• WORK TO BE COMPLETED: When a line below contains the string "method", show that line.

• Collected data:
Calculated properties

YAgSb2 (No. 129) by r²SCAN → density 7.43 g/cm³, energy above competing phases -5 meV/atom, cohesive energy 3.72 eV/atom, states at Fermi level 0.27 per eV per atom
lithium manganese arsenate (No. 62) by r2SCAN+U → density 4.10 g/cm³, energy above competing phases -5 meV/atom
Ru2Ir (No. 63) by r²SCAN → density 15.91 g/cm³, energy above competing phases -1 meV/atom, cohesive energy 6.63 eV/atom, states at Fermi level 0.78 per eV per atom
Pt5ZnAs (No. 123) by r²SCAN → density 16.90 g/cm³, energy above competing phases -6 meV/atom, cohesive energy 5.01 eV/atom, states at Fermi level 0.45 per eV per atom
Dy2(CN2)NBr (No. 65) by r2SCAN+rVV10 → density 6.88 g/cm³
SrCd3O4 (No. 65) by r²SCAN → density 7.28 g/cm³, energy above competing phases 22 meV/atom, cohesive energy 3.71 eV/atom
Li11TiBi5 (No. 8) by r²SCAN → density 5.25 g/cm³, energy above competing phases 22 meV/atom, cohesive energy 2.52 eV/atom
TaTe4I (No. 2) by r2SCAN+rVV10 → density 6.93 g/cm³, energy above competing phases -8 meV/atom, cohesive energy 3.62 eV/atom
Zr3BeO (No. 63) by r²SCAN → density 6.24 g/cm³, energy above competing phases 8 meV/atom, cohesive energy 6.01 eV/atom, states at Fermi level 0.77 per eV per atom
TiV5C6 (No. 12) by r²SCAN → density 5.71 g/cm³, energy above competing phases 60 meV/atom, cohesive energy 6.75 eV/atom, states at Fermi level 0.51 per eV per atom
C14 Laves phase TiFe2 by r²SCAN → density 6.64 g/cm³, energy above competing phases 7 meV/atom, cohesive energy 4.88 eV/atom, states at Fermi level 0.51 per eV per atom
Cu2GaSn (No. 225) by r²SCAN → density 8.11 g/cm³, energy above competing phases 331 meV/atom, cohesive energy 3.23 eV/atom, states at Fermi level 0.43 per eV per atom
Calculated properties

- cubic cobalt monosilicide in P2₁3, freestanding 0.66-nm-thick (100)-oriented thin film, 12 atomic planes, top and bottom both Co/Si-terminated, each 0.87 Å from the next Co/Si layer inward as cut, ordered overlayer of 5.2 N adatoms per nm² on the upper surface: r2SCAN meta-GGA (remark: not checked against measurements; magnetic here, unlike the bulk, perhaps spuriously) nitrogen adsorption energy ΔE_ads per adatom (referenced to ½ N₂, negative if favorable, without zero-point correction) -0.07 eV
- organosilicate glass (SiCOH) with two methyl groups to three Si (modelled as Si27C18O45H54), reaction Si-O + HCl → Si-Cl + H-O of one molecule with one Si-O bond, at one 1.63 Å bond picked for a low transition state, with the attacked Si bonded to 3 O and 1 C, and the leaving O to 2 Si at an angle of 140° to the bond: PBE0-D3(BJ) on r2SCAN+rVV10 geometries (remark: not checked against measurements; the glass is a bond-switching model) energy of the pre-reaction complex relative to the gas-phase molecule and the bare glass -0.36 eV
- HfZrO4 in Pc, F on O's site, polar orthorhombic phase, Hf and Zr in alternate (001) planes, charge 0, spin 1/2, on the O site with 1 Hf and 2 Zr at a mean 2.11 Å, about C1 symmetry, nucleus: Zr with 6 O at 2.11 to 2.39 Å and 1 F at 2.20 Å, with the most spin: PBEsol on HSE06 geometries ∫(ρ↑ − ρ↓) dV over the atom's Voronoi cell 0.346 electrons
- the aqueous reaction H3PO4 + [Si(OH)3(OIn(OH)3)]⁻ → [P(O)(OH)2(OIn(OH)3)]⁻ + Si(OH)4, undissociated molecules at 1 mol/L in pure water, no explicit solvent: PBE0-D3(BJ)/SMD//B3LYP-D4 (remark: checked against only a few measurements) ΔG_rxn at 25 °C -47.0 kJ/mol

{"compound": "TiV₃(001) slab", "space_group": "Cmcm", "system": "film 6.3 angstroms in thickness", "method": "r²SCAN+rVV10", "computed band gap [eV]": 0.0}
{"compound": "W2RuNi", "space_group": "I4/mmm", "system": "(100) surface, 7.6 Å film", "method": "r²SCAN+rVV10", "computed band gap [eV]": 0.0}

• PROBLEM SOLUTION:
{"compound": "TiV₃(001) slab", "space_group": "Cmcm", "system": "film 6.3 angstroms in thickness", "method": "r²SCAN+rVV10", "computed band gap [eV]": 0.0}
{"compound": "W2RuNi", "space_group": "I4/mmm", "system": "(100) surface, 7.6 Å film", "method": "r²SCAN+rVV10", "computed band gap [eV]": 0.0}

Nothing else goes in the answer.